> **TASK REQUIREMENTS**
Look through the data below for the line with "0.750 states/eV per atom", and transcribe it exactly together with each line after it up to and including the line with "ε2(633 nm) 14". Give nothing else.

> **DATA LISTING**
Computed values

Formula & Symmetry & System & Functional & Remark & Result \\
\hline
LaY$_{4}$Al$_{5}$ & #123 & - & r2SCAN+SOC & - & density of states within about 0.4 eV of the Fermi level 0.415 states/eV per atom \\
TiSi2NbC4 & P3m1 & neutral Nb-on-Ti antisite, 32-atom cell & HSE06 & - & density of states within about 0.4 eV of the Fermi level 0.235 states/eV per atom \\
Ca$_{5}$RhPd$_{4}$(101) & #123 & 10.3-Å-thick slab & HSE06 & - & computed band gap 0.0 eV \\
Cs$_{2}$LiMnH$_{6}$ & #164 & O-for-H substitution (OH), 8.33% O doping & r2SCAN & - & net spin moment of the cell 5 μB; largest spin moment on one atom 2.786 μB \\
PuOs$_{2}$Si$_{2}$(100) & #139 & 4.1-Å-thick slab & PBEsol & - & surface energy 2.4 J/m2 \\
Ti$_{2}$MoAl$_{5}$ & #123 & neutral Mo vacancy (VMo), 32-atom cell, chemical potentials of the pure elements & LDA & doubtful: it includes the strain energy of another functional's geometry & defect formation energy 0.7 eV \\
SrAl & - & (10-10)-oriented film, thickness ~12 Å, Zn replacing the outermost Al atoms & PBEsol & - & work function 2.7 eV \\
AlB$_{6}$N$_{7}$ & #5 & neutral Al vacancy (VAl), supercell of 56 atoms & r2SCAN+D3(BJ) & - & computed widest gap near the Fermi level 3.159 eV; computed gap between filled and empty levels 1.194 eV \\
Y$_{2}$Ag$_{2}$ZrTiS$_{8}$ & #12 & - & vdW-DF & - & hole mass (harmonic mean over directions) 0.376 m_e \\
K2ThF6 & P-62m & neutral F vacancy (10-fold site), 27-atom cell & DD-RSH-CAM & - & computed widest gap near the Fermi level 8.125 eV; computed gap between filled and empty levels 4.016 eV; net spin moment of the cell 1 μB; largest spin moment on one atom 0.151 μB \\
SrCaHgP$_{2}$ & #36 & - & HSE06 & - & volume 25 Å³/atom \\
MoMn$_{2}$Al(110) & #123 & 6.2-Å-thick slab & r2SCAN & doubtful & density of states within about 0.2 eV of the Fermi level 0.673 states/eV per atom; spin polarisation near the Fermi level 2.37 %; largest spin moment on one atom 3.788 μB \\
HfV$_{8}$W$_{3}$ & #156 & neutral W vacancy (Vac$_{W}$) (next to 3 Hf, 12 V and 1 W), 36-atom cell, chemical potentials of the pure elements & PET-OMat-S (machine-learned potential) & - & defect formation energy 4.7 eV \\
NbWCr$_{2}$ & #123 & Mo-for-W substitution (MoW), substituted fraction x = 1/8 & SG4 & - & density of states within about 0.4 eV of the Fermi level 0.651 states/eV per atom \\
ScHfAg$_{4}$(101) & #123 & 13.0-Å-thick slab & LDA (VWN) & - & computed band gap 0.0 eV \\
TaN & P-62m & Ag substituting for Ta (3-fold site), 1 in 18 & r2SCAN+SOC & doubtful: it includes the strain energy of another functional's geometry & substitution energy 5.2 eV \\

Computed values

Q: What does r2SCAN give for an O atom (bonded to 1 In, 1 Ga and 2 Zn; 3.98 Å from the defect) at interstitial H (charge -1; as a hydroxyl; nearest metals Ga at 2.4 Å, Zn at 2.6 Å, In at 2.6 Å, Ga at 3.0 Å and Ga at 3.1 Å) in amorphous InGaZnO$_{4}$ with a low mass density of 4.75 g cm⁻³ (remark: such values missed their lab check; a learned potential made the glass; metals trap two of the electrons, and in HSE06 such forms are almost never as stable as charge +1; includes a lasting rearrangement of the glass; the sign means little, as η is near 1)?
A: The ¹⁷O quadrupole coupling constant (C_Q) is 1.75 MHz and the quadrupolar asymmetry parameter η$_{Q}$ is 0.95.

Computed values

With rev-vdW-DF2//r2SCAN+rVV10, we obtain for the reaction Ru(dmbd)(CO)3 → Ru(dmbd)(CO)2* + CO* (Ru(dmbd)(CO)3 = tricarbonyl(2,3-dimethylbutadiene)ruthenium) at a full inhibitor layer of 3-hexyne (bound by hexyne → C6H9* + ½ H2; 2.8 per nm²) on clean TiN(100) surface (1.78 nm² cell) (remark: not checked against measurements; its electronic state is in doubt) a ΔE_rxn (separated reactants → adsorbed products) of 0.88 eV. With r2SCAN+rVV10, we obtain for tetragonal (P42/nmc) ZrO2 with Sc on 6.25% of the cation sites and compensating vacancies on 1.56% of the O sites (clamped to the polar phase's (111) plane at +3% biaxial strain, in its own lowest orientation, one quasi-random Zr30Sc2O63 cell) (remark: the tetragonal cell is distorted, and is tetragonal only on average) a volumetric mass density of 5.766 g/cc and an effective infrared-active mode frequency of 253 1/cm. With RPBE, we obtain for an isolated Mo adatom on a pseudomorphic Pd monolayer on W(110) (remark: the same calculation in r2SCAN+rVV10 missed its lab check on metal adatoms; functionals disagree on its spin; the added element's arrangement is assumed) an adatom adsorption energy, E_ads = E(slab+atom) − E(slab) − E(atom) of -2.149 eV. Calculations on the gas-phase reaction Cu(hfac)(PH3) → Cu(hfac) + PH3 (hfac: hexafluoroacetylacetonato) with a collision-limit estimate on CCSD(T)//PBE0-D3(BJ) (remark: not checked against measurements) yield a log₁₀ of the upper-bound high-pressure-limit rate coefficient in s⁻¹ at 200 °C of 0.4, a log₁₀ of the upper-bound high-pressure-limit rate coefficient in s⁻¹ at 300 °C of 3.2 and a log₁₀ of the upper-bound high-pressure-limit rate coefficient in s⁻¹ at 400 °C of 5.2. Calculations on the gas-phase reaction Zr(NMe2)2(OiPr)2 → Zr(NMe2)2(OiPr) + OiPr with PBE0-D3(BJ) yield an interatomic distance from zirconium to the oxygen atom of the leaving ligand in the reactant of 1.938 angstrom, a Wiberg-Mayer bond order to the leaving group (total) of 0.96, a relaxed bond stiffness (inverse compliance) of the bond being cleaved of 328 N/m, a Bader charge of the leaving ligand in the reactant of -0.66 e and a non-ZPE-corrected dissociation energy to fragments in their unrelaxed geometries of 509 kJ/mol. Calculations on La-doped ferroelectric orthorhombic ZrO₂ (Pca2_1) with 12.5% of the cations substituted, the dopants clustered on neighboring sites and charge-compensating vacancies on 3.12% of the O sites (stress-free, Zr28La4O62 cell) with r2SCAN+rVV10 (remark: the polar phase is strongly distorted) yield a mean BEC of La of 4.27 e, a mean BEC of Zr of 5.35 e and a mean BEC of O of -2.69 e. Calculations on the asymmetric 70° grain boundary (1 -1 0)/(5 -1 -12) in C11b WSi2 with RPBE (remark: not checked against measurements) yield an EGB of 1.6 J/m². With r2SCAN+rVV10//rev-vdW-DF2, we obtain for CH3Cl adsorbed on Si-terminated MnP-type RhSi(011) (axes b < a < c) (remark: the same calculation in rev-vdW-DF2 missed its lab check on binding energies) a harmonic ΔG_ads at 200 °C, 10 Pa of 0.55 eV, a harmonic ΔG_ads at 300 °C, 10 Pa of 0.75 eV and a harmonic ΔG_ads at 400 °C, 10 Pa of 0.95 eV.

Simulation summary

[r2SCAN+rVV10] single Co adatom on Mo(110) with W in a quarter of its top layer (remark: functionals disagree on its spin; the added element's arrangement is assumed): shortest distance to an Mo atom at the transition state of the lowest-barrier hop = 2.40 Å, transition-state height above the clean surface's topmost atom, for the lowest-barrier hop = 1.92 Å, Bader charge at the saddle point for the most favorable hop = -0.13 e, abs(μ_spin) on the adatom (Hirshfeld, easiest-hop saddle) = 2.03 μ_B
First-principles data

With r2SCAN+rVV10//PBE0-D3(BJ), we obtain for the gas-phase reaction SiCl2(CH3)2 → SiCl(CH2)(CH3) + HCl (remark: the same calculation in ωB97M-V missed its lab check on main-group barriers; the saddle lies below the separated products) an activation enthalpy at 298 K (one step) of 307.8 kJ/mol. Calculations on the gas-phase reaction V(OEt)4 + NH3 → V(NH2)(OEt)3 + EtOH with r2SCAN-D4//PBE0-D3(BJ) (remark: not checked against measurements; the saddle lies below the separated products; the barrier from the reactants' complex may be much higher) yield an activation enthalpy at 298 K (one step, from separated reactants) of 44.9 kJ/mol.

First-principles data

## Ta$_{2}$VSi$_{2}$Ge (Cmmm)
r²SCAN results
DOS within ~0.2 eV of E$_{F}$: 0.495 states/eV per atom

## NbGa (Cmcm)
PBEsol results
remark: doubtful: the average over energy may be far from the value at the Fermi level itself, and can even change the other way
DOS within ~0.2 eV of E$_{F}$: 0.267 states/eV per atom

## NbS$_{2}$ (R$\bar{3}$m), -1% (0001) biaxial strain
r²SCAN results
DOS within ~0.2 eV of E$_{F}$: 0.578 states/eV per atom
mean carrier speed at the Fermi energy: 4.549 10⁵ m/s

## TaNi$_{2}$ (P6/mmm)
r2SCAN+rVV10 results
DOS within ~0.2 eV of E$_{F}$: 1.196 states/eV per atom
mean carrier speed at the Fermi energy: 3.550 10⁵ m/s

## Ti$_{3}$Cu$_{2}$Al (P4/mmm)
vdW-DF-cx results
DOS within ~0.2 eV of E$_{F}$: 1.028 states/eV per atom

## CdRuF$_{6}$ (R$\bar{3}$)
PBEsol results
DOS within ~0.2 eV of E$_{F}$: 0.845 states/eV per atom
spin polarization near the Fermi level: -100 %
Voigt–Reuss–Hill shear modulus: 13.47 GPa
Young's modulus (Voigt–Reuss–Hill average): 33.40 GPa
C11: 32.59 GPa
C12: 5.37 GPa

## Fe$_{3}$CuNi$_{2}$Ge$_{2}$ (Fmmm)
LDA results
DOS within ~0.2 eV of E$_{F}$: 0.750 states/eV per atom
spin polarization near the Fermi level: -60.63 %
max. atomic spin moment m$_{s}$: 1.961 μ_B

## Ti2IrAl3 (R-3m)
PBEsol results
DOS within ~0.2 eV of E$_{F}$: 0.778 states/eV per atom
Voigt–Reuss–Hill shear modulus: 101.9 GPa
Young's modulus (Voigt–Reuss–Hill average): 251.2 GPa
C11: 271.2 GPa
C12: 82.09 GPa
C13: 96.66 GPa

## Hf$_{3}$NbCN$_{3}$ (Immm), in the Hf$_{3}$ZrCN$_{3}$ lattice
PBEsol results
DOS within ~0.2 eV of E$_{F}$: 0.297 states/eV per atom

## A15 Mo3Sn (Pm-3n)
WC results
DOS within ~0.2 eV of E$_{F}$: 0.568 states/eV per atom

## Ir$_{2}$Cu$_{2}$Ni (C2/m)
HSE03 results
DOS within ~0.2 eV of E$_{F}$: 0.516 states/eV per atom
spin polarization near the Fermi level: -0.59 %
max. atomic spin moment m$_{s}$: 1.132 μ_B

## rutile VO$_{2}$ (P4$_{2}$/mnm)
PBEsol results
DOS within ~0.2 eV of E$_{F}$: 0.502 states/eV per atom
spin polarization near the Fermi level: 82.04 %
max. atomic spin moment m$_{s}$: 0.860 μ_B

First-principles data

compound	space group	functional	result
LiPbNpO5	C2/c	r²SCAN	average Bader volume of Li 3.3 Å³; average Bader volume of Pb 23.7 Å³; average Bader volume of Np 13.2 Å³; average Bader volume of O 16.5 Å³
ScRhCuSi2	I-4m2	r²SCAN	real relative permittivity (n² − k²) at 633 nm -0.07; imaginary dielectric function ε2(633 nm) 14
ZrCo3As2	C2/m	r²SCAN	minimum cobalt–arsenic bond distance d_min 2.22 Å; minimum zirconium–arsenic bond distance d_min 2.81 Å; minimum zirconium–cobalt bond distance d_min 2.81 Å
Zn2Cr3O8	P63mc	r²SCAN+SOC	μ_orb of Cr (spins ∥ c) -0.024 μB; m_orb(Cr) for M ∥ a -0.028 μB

> **SOLUTION TO THE PROBLEM**
DOS within ~0.2 eV of E$_{F}$: 0.750 states/eV per atom
spin polarization near the Fermi level: -60.63 %
max. atomic spin moment m$_{s}$: 1.961 μ_B

## Ti2IrAl3 (R-3m)
PBEsol results
DOS within ~0.2 eV of E$_{F}$: 0.778 states/eV per atom
Voigt–Reuss–Hill shear modulus: 101.9 GPa
Young's modulus (Voigt–Reuss–Hill average): 251.2 GPa
C11: 271.2 GPa
C12: 82.09 GPa
C13: 96.66 GPa

## Hf$_{3}$NbCN$_{3}$ (Immm), in the Hf$_{3}$ZrCN$_{3}$ lattice
PBEsol results
DOS within ~0.2 eV of E$_{F}$: 0.297 states/eV per atom

## A15 Mo3Sn (Pm-3n)
WC results
DOS within ~0.2 eV of E$_{F}$: 0.568 states/eV per atom

## Ir$_{2}$Cu$_{2}$Ni (C2/m)
HSE03 results
DOS within ~0.2 eV of E$_{F}$: 0.516 states/eV per atom
spin polarization near the Fermi level: -0.59 %
max. atomic spin moment m$_{s}$: 1.132 μ_B

## rutile VO$_{2}$ (P4$_{2}$/mnm)
PBEsol results
DOS within ~0.2 eV of E$_{F}$: 0.502 states/eV per atom
spin polarization near the Fermi level: 82.04 %
max. atomic spin moment m$_{s}$: 0.860 μ_B

First-principles data

compound	space group	functional	result
LiPbNpO5	C2/c	r²SCAN	average Bader volume of Li 3.3 Å³; average Bader volume of Pb 23.7 Å³; average Bader volume of Np 13.2 Å³; average Bader volume of O 16.5 Å³
ScRhCuSi2	I-4m2	r²SCAN	real relative permittivity (n² − k²) at 633 nm -0.07; imaginary dielectric function ε2(633 nm) 14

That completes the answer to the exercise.